Activity:
Set all the entries down once more, with nothing altered.

Task data:
Content starts

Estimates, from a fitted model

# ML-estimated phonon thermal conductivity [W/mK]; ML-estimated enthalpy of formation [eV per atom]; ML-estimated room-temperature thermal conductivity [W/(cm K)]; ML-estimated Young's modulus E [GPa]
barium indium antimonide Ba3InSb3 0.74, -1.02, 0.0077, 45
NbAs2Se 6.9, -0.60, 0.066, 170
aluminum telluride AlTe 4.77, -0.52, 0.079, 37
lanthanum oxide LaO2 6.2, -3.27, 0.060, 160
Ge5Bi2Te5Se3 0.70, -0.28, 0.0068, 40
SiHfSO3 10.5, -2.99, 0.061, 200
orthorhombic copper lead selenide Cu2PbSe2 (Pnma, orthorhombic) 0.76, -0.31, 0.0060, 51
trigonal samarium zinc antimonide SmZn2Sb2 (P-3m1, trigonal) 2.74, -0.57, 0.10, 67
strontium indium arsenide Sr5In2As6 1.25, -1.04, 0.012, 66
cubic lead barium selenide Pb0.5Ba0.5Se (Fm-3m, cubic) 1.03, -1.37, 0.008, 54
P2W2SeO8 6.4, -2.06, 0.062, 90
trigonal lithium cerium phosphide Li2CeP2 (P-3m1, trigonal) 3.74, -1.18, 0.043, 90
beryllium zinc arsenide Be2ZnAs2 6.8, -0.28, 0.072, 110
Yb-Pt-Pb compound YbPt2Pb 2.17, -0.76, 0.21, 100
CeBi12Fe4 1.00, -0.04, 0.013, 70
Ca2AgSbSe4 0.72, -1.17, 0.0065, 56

Content ends

Task solution:
Estimates, from a fitted model

# ML-estimated phonon thermal conductivity [W/mK]; ML-estimated enthalpy of formation [eV per atom]; ML-estimated room-temperature thermal conductivity [W/(cm K)]; ML-estimated Young's modulus E [GPa]
barium indium antimonide Ba3InSb3 0.74, -1.02, 0.0077, 45
NbAs2Se 6.9, -0.60, 0.066, 170
aluminum telluride AlTe 4.77, -0.52, 0.079, 37
lanthanum oxide LaO2 6.2, -3.27, 0.060, 160
Ge5Bi2Te5Se3 0.70, -0.28, 0.0068, 40
SiHfSO3 10.5, -2.99, 0.061, 200
orthorhombic copper lead selenide Cu2PbSe2 (Pnma, orthorhombic) 0.76, -0.31, 0.0060, 51
trigonal samarium zinc antimonide SmZn2Sb2 (P-3m1, trigonal) 2.74, -0.57, 0.10, 67
strontium indium arsenide Sr5In2As6 1.25, -1.04, 0.012, 66
cubic lead barium selenide Pb0.5Ba0.5Se (Fm-3m, cubic) 1.03, -1.37, 0.008, 54
P2W2SeO8 6.4, -2.06, 0.062, 90
trigonal lithium cerium phosphide Li2CeP2 (P-3m1, trigonal) 3.74, -1.18, 0.043, 90
beryllium zinc arsenide Be2ZnAs2 6.8, -0.28, 0.072, 110
Yb-Pt-Pb compound YbPt2Pb 2.17, -0.76, 0.21, 100
CeBi12Fe4 1.00, -0.04, 0.013, 70
Ca2AgSbSe4 0.72, -1.17, 0.0065, 56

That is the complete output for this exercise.